## Work required
Only the lines below from the one containing "(BEB) theory on" to the one containing "α-Al2O3(0001) with 15.3" should be repeated, both included and unchanged.

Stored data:
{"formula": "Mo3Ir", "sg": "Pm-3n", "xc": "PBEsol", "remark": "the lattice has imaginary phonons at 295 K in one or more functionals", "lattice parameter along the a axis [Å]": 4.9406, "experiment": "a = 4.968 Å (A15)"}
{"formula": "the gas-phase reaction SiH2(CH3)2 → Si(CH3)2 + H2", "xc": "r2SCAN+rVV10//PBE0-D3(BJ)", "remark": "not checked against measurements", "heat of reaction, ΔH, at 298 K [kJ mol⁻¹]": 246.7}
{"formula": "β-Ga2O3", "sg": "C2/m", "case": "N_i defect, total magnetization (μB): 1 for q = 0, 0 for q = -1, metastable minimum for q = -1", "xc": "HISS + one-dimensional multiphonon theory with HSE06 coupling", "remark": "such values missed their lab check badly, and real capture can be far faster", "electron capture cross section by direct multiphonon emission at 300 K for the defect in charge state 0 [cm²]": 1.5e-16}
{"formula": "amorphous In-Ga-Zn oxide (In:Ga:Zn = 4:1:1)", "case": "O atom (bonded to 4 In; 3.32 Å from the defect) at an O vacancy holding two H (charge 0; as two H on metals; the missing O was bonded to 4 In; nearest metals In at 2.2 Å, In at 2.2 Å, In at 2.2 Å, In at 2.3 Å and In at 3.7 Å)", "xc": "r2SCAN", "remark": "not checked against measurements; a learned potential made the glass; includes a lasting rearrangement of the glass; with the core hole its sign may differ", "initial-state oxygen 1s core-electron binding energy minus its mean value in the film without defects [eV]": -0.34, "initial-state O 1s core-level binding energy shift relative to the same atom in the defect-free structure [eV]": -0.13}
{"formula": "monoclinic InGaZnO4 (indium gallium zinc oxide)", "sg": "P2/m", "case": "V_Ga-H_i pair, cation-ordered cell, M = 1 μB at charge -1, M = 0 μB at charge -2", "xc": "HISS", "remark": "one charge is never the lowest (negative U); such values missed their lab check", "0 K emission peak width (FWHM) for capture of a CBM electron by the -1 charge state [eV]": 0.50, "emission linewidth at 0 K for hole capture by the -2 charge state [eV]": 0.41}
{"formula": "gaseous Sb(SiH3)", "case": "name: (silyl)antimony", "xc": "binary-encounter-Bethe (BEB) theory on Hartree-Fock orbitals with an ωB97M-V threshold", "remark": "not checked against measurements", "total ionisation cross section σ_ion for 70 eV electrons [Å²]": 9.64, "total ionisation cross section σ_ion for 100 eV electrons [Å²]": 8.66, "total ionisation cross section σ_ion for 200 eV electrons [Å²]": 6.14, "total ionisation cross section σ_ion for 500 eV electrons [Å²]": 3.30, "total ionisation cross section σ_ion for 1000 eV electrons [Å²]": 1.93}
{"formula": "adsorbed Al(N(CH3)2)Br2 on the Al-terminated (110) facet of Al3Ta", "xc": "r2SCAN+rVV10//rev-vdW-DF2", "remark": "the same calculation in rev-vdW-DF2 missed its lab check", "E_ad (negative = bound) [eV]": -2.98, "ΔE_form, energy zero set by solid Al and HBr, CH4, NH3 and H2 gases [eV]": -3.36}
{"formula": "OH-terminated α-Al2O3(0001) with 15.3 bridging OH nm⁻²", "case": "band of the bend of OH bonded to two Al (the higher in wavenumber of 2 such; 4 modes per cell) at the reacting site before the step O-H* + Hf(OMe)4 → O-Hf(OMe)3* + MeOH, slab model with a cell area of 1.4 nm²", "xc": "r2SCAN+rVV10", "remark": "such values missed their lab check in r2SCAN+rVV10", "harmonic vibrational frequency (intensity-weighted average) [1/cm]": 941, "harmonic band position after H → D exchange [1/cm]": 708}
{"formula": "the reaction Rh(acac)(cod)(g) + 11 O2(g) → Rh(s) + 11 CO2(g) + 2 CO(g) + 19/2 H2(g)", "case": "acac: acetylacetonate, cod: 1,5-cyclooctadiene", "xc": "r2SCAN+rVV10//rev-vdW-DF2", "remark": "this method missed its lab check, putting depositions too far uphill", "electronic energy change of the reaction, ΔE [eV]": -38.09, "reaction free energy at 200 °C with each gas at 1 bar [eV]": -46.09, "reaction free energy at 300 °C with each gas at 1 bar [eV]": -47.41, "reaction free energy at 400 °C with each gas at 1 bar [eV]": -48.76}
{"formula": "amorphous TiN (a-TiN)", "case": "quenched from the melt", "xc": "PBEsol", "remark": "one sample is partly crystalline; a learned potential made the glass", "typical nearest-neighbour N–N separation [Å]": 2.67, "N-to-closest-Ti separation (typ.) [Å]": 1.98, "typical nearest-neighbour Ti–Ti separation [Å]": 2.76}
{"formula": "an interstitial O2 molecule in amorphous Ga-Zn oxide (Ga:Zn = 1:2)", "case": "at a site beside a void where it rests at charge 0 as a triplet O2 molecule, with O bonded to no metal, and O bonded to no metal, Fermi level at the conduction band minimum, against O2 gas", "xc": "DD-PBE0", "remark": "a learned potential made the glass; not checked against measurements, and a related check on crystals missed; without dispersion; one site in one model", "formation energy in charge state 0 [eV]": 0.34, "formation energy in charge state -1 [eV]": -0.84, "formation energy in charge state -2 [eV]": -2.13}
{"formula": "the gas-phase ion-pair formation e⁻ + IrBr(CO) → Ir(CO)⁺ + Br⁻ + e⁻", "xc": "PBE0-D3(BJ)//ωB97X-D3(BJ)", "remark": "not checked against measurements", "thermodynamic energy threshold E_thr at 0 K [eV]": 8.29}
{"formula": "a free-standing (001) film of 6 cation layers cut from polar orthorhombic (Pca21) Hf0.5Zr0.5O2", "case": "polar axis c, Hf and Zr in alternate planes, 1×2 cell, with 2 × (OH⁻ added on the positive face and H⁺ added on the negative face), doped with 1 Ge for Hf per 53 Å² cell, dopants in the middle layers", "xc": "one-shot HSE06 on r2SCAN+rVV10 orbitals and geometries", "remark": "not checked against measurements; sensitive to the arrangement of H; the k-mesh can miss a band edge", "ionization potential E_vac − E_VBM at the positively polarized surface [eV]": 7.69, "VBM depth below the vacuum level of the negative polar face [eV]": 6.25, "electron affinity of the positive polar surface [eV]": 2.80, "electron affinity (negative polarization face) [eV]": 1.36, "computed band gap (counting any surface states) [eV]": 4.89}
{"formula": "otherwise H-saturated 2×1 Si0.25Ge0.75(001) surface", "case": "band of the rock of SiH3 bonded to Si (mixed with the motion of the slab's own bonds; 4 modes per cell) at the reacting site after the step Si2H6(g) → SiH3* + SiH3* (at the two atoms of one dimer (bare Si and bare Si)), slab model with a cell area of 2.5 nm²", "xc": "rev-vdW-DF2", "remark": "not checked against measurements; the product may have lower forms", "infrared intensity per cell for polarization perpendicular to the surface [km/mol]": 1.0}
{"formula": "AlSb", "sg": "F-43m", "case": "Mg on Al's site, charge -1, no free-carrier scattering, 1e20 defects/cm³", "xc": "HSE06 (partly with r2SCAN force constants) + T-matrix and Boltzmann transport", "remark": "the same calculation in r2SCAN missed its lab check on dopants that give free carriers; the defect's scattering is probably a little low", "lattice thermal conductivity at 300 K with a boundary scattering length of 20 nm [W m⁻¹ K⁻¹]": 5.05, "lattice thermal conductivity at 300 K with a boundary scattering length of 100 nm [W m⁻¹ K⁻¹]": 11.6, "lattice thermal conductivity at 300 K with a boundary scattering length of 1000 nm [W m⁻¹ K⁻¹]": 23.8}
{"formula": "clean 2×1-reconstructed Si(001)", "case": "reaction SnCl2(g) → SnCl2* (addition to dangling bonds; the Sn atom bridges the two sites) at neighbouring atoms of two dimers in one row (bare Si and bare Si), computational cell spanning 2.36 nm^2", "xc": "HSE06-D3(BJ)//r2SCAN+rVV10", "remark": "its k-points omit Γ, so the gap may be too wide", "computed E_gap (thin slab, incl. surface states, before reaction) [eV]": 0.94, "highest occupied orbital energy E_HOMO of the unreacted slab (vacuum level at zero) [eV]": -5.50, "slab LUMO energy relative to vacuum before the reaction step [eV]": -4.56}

## Expected output
{"formula": "gaseous Sb(SiH3)", "case": "name: (silyl)antimony", "xc": "binary-encounter-Bethe (BEB) theory on Hartree-Fock orbitals with an ωB97M-V threshold", "remark": "not checked against measurements", "total ionisation cross section σ_ion for 70 eV electrons [Å²]": 9.64, "total ionisation cross section σ_ion for 100 eV electrons [Å²]": 8.66, "total ionisation cross section σ_ion for 200 eV electrons [Å²]": 6.14, "total ionisation cross section σ_ion for 500 eV electrons [Å²]": 3.30, "total ionisation cross section σ_ion for 1000 eV electrons [Å²]": 1.93}
{"formula": "adsorbed Al(N(CH3)2)Br2 on the Al-terminated (110) facet of Al3Ta", "xc": "r2SCAN+rVV10//rev-vdW-DF2", "remark": "the same calculation in rev-vdW-DF2 missed its lab check", "E_ad (negative = bound) [eV]": -2.98, "ΔE_form, energy zero set by solid Al and HBr, CH4, NH3 and H2 gases [eV]": -3.36}
{"formula": "OH-terminated α-Al2O3(0001) with 15.3 bridging OH nm⁻²", "case": "band of the bend of OH bonded to two Al (the higher in wavenumber of 2 such; 4 modes per cell) at the reacting site before the step O-H* + Hf(OMe)4 → O-Hf(OMe)3* + MeOH, slab model with a cell area of 1.4 nm²", "xc": "r2SCAN+rVV10", "remark": "such values missed their lab check in r2SCAN+rVV10", "harmonic vibrational frequency (intensity-weighted average) [1/cm]": 941, "harmonic band position after H → D exchange [1/cm]": 708}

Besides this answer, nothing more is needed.